#### Task goal
Give only the number of lines in the records below that contain the word "along".

(Beginning of Record extracts)

silicon (Si), $\mathrm{Zn_{Si}}$ defect, q = -2; HSE; d(Zn–Si) for the 4 closest Si atoms 2.34 angstrom; spring constant along the Zn–Si axis for each of the 4 nearest Si atoms 6.4 eV/Å²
| compound | space group | theory | atomic volume [Å3/atom] |
|---|---|---|---|
| monoclinic WPt2S3Se3 | Cm | rev-vdW-DF2 | 19.7 |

Hf0.5Zr0.5O2/SiO2/Si(001) stack, interface 4, the lower (001) face of Si against SiO2 by r²SCAN (remark: one small model of the interface; the same calculation in HSE06 missed its lab check) => VBO (VBM of Si minus VBM of amorphous SiO2) 3.19 eV, conduction-band discontinuity ΔE_c, amorphous SiO2 minus Si 2.42 eV
a-InGaZnO4 at a low density of 5.53 g/cm³, nearest metal to an H on metal at interstitial H (charge -1) by r²SCAN (remark: such values missed their lab check, which had only other elements; a learned potential made the glass; some sites include a lasting rearrangement of the glass; most sites probably have a lower form) => average absolute ¹¹⁵In quadrupole coupling constant C_Q over 9 sites occupied by In 229 MHz, magnitude of the ¹¹⁵In NQCC C_Q, lowest of 9 In-occupied sites 108 MHz, largest absolute ¹¹⁵In quadrupole coupling constant C_Q among 9 sites where the atom is In 508 MHz, 1σ spread in the magnitude of C_Q(¹¹⁵In) across 9 In sites 159 MHz, size of the quadrupole coupling C_Q of ¹¹⁵In (mean over the 5 sites where it's bonded to 4 O and 1 H) 294 MHz, size of the quadrupole coupling C_Q of ¹¹⁵In (mean over the 4 sites where it's bonded to 5 O and 1 H) 149 MHz
a single Ru adatom at a B step (with a triangular microfacet), with Mg in every third site of its edge, of Ru(0001) by transition-state theory on RPBE with PBEsol's prefactor (remark: the same calculation in r2SCAN+rVV10 missed its lab check on barriers; the adatom is metastable, as it's lower once it enters or rearranges the surface; functionals disagree on its spin; the added element's arrangement is assumed) => terrace diffusion hop rate per path at 25 °C 0.83 s⁻¹, terrace diffusion hop rate per path at 100 °C 280 s⁻¹, terrace diffusion hop rate per path at 250 °C 220000 s⁻¹, terrace diffusion hop rate per path at 400 °C 8.6e+06 s⁻¹
amorphous SiO2 with 4.1 OH per nm², reaction MoF6 → MoF5* + F* at a full inhibitor layer of bis(dimethylamino)dimethylsilane (bound by SiMe2(NMe2)2 + H* → SiC4H12N* + C2H7N; 2.1 per nm²), less one molecule per cell,, 1.45 nm² cell, gas at 10 Pa by transition-state theory on r²SCAN+rVV10 (remark: not checked against measurements; its electronic state is in doubt; one patch of a glass that a learned potential made; the reference layer relaxed to a lower form; the slab has a lower form; with estimated vibrations) => log10 of the prefactor of the reaction from the adsorbed state in s⁻¹ at 400 °C 12.0, base-10 logarithm of the unimolecular rate constant from the adsorbed state in s⁻¹ at 400 °C -0.1
gallium(III) arsenide [F-43m, #216], slip by 1/2[1-10] on the (111) plane, shuffle-set slip, in-plane biaxial strain of −2% (negative = compressive) by LDA on r²SCAN geometries (remark: not checked against measurements) => unstable stacking-fault energy, relaxed only along the normal 1150 mJ/m²
gaseous WCl4(OH)⁺, cation of: tetrachloro(hydroxo)tungsten by ωB97M-V//ωB97X-D3(BJ) => 2S+1 (ground state) 1
the reaction Ni(PF3)4(g) + Al(CH3)3(g) + 3/2 H2(g) → NiAl(s) + 4 PF3(g) + 3 CH4(g) by CCSD(T) with measured sublimation enthalpies and rev-vdW-DF2's formation energy of the solid => heat of reaction at 298 K (ΔH) -1.20 eV
a-Si3N4 surface at coverages of 4.3 nm⁻² for F and 4.3 nm⁻² for NH, reaction MoCl5 → MoCl4* + Cl* (opening one of the surface's Si-N bonds), 1.16 nm² periodic slab model by rev-vdW-DF2//r²SCAN+rVV10 (remark: not checked against measurements; its edge-sharing tetrahedra may be unusually reactive; one patch of a glass that a learned potential made; the slab has a lower form) => reaction energy from the separated reactants to the adsorbed products -0.71 eV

(End of Record extracts)

#### Solution below
2